[Prompt]
In the records that follow, locate every line with "Bi₂Te₃" and extract it.

[Records supplied]
| Compound | Space group | Functional | Vacuum work function [eV] |
|---|---|---|---|
| PaPd2Sn (1 0 0) surface | Fm-3m, no. 225 | ML-r2SCAN | 4.16 |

Crystal	Theory	Unrelaxed W_sep [J m⁻²]
single-layer GeS/VSe₂ interface	ML-r2SCAN+rVV10	0.3
single-layer GeS/VN(100) interface	ML-r2SCAN+rVV10	0.8
single-layer WSSe (S side down)/Ti₂CCl₂ interface	ML-r2SCAN+rVV10	0.3
single-layer BiOI/VSe₂ interface	ML-r2SCAN+rVV10	0.2
single-layer antimonene/ZrN(100) interface	ML-r2SCAN+rVV10	1.4
single-layer SnS₂/Cd(0001) interface	ML-r2SCAN+rVV10	0.5
monolayer MoSi2N4 on Ru(10-10)	ML-r2SCAN+rVV10	0.6
single-layer Bi₂Te₃/TaN(110) interface	ML-r2SCAN+rVV10	2.7
single-layer ZrS₃/ZrSiS interface	ML-r2SCAN+rVV10	0.3
single-layer PtTe₂/Rh(110) interface	ML-r2SCAN+rVV10	2.3
single-layer BiOCl/Rh(100) interface	ML-r2SCAN+rVV10	0.8
monolayer Sb2Te3 on NiSi2(110)	ML-r2SCAN+rVV10	0.6
single-layer GaTe/Cd(101̄0) interface	ML-r2SCAN+rVV10	0.3
monolayer α-In2Se3 (tetrahedral In down) on NiSi2(110)	ML-r2SCAN+rVV10	0.3
single-layer Bi₂Te₃/Pd(110) interface	ML-r2SCAN+rVV10	2.6
single-layer MoTe₂/Pb(110) interface	ML-r2SCAN+rVV10	0.4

[Exercise result]
single-layer Bi₂Te₃/TaN(110) interface	ML-r2SCAN+rVV10	2.7
single-layer Bi₂Te₃/Pd(110) interface	ML-r2SCAN+rVV10	2.6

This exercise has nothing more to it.